Task description
Nothing may be left out, so copy every entry exactly.

+++ Exercise material

Simulation summary

compound & system & theory & remark & result \\
\hline
amorphous SiO2 with 4.1 OH/nm² & reaction O-H* + SiMe2(NMe2)2 → O-SiMe2(NMe2)* + HNMe2 (first ligand exchange), 1.45 nm² supercell & r²SCAN+rVV10 & not checked against measurements; one patch of a glass that a learned potential made & adsorption energy before reaction (negative if bound) -1.30 eV; reaction energy (from the separated reactants to the separated products, at the best site found) -1.47 eV \\
silicon (100) surface in the 2×1 reconstruction with one chlorine atom at each end of every dimer & etch step Cl2(g) → Cl (on a further Si) + Cl (on a further Si), with the surface's Si-Si parted (the first reaction of Cl2 near the C-Si back bond of (*Si)2CCl2; once the site has reacted with 1 Cl2; C in place of the reacting Si atom), cell area 1.18 nm² & r²SCAN+rVV10 & not checked against measurements; includes the strain of a crowded layer & adsorption energy before reaction (negative if bound) -0.22 eV; reaction energy (from the separated reactants to the product) -1.68 eV \\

++++++

Exercise solution
Simulation summary

compound & system & theory & remark & result \\
\hline
amorphous SiO2 with 4.1 OH/nm² & reaction O-H* + SiMe2(NMe2)2 → O-SiMe2(NMe2)* + HNMe2 (first ligand exchange), 1.45 nm² supercell & r²SCAN+rVV10 & not checked against measurements; one patch of a glass that a learned potential made & adsorption energy before reaction (negative if bound) -1.30 eV; reaction energy (from the separated reactants to the separated products, at the best site found) -1.47 eV \\
silicon (100) surface in the 2×1 reconstruction with one chlorine atom at each end of every dimer & etch step Cl2(g) → Cl (on a further Si) + Cl (on a further Si), with the surface's Si-Si parted (the first reaction of Cl2 near the C-Si back bond of (*Si)2CCl2; once the site has reacted with 1 Cl2; C in place of the reacting Si atom), cell area 1.18 nm² & r²SCAN+rVV10 & not checked against measurements; includes the strain of a crowded layer & adsorption energy before reaction (negative if bound) -0.22 eV; reaction energy (from the separated reactants to the product) -1.68 eV \\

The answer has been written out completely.